Scan the listing below for "singlet", then report every line that has it.

"""

Within ωB97X-D3(BJ), the oxidative addition reaction PtCl2(CO) + NH3 → PtH(NH2)Cl2(CO) in the gas phase is found to have a N–H distance in the product (broken bond) of 2.82 Å, a N–H Mayer bond order in the product (broken bond) of 0.09, a distance between the newly bonded Pt and N atoms in the product of 1.90 Å, a product Mayer bond order for the newly created Pt–N bond of 0.99, a distance between the newly bonded Pt and H atoms in the product of 1.52 Å and a product Mayer bond order for the newly created Pt–H bond of 0.89.
the gas-phase oxidative addition Rh(EtCp)(CO) + NH3 → RhH(EtCp)(NH2)(CO) was studied in ωB97X-D3(BJ), where its N–H distance in the product (broken bond) equals 2.43 Å, its N–H Mayer bond order in the product (broken bond) equals 0.03, its distance between the newly bonded Rh and N atoms in the product equals 2.04 Å, its product Mayer bond order for the newly created Rh–N bond equals 0.87, its distance between the newly bonded Rh and H atoms in the product equals 1.54 Å and its product Mayer bond order for the newly created Rh–H bond equals 0.85.
Within ωB97X-D3(BJ), the reactant complex of the gas-phase oxidative addition Rh(MeCp) + NH3 → RhH(MeCp)(NH2) (triplet) is found to have a N–H distance (bond broken in the reaction) of 1.01 Å, a MBO(N–H) for the bond broken during the reaction of 0.98, a r(Rh–N) for the bond made in the reaction of 2.19 Å, a Mayer bond order for the rhodium–nitrogen bond established in the course of the reaction of 0.34, a r(Rh–H) for the bond made in the reaction of 2.70 Å and a Mayer bond order for the rhodium–hydrogen bond established in the course of the reaction of 0.00.
Within ωB97X-D3(BJ), the reactant complex of the gas-phase oxidative addition CuCp + NH3 → CuH(NH2)Cp (singlet state) is found to have a N–H distance (bond broken in the reaction) of 1.02 Å, a MBO(N–H) for the bond broken during the reaction of 0.97, a r(Cu–N) for the bond made in the reaction of 1.98 Å, a Mayer bond order for the copper–nitrogen bond established in the course of the reaction of 0.49, a r(Cu–H) for the bond made in the reaction of 2.53 Å and a Mayer bond order for the copper–hydrogen bond established in the course of the reaction of 0.00.
Within ωB97X-D3(BJ), the gas-phase oxidative addition Rh(C2H4)2(acac) + NH3 → RhH(C2H4)2(acac)(NH2) (acac: acetylacetonate) is found to have a N–H distance in the product (broken bond) of 2.50 Å, a N–H Mayer bond order in the product (broken bond) of 0.00, a distance between the newly bonded Rh and N atoms in the product of 2.00 Å, a product Mayer bond order for the newly created Rh–N bond of 0.99, a distance between the newly bonded Rh and H atoms in the product of 1.55 Å and a product Mayer bond order for the newly created Rh–H bond of 0.73.
the entrance-channel complex of the gas-phase IrCl(CO)2 + NH3 → IrH(NH2)Cl(CO)2 oxidative addition (singlet state) was studied in ωB97X-D3(BJ), where its N–H distance (bond broken in the reaction) equals 1.02 Å, its MBO(N–H) for the bond broken during the reaction equals 0.95, its r(Ir–N) for the bond made in the reaction equals 2.14 Å, its Mayer bond order for the iridium–nitrogen bond established in the course of the reaction equals 0.48, its r(Ir–H) for the bond made in the reaction equals 2.59 Å and its Mayer bond order for the iridium–hydrogen bond established in the course of the reaction equals 0.00.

"""

• Answer space
Within ωB97X-D3(BJ), the reactant complex of the gas-phase oxidative addition CuCp + NH3 → CuH(NH2)Cp (singlet state) is found to have a N–H distance (bond broken in the reaction) of 1.02 Å, a MBO(N–H) for the bond broken during the reaction of 0.97, a r(Cu–N) for the bond made in the reaction of 1.98 Å, a Mayer bond order for the copper–nitrogen bond established in the course of the reaction of 0.49, a r(Cu–H) for the bond made in the reaction of 2.53 Å and a Mayer bond order for the copper–hydrogen bond established in the course of the reaction of 0.00.
the entrance-channel complex of the gas-phase IrCl(CO)2 + NH3 → IrH(NH2)Cl(CO)2 oxidative addition (singlet state) was studied in ωB97X-D3(BJ), where its N–H distance (bond broken in the reaction) equals 1.02 Å, its MBO(N–H) for the bond broken during the reaction equals 0.95, its r(Ir–N) for the bond made in the reaction equals 2.14 Å, its Mayer bond order for the iridium–nitrogen bond established in the course of the reaction equals 0.48, its r(Ir–H) for the bond made in the reaction equals 2.59 Å and its Mayer bond order for the iridium–hydrogen bond established in the course of the reaction equals 0.00.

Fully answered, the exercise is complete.